* _YOUR TASK_: Please print every record below exactly as it reads.

MATERIALS PROVIDED: Begin

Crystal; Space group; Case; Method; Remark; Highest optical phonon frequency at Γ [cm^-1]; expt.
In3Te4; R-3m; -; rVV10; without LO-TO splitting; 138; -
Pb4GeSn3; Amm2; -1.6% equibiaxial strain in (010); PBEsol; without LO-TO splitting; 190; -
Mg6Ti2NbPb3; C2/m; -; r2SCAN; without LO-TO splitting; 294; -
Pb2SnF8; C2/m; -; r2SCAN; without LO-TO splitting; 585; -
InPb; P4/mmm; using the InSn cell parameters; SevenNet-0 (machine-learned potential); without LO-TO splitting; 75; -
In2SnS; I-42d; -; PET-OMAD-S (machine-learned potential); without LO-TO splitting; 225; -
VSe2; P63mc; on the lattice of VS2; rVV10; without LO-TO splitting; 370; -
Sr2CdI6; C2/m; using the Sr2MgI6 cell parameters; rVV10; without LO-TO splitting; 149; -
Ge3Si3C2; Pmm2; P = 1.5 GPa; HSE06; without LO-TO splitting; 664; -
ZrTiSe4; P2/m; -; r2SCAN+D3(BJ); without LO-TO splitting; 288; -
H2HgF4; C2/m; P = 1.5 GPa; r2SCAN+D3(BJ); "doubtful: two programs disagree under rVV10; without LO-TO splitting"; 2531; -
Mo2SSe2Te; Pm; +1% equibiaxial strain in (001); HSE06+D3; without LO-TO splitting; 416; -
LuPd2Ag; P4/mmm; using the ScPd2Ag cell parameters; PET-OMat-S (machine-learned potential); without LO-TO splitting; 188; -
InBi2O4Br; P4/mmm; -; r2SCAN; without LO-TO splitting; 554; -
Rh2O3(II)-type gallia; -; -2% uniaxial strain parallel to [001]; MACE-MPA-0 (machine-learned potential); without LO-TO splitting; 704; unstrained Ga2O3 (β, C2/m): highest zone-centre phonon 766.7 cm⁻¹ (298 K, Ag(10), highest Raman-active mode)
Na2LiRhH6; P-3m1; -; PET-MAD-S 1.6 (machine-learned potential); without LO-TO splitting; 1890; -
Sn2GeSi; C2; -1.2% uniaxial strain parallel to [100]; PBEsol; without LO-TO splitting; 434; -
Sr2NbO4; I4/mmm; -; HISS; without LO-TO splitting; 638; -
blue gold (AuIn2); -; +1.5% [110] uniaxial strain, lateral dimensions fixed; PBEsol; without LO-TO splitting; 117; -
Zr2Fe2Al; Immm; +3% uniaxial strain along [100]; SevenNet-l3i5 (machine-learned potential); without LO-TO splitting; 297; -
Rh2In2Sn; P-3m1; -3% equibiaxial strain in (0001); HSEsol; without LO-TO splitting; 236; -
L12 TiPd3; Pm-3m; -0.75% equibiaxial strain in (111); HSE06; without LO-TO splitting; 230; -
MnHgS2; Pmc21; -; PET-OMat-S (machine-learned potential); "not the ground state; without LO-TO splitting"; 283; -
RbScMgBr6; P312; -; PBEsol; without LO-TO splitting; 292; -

MATERIALS PROVIDED: End

* _SOLUTION TO THIS TASK_:
Crystal; Space group; Case; Method; Remark; Highest optical phonon frequency at Γ [cm^-1]; expt.
In3Te4; R-3m; -; rVV10; without LO-TO splitting; 138; -
Pb4GeSn3; Amm2; -1.6% equibiaxial strain in (010); PBEsol; without LO-TO splitting; 190; -
Mg6Ti2NbPb3; C2/m; -; r2SCAN; without LO-TO splitting; 294; -
Pb2SnF8; C2/m; -; r2SCAN; without LO-TO splitting; 585; -
InPb; P4/mmm; using the InSn cell parameters; SevenNet-0 (machine-learned potential); without LO-TO splitting; 75; -
In2SnS; I-42d; -; PET-OMAD-S (machine-learned potential); without LO-TO splitting; 225; -
VSe2; P63mc; on the lattice of VS2; rVV10; without LO-TO splitting; 370; -
Sr2CdI6; C2/m; using the Sr2MgI6 cell parameters; rVV10; without LO-TO splitting; 149; -
Ge3Si3C2; Pmm2; P = 1.5 GPa; HSE06; without LO-TO splitting; 664; -
ZrTiSe4; P2/m; -; r2SCAN+D3(BJ); without LO-TO splitting; 288; -
H2HgF4; C2/m; P = 1.5 GPa; r2SCAN+D3(BJ); "doubtful: two programs disagree under rVV10; without LO-TO splitting"; 2531; -
Mo2SSe2Te; Pm; +1% equibiaxial strain in (001); HSE06+D3; without LO-TO splitting; 416; -
LuPd2Ag; P4/mmm; using the ScPd2Ag cell parameters; PET-OMat-S (machine-learned potential); without LO-TO splitting; 188; -
InBi2O4Br; P4/mmm; -; r2SCAN; without LO-TO splitting; 554; -
Rh2O3(II)-type gallia; -; -2% uniaxial strain parallel to [001]; MACE-MPA-0 (machine-learned potential); without LO-TO splitting; 704; unstrained Ga2O3 (β, C2/m): highest zone-centre phonon 766.7 cm⁻¹ (298 K, Ag(10), highest Raman-active mode)
Na2LiRhH6; P-3m1; -; PET-MAD-S 1.6 (machine-learned potential); without LO-TO splitting; 1890; -
Sn2GeSi; C2; -1.2% uniaxial strain parallel to [100]; PBEsol; without LO-TO splitting; 434; -
Sr2NbO4; I4/mmm; -; HISS; without LO-TO splitting; 638; -
blue gold (AuIn2); -; +1.5% [110] uniaxial strain, lateral dimensions fixed; PBEsol; without LO-TO splitting; 117; -
Zr2Fe2Al; Immm; +3% uniaxial strain along [100]; SevenNet-l3i5 (machine-learned potential); without LO-TO splitting; 297; -
Rh2In2Sn; P-3m1; -3% equibiaxial strain in (0001); HSEsol; without LO-TO splitting; 236; -
L12 TiPd3; Pm-3m; -0.75% equibiaxial strain in (111); HSE06; without LO-TO splitting; 230; -
MnHgS2; Pmc21; -; PET-OMat-S (machine-learned potential); "not the ground state; without LO-TO splitting"; 283; -
RbScMgBr6; P312; -; PBEsol; without LO-TO splitting; 292; -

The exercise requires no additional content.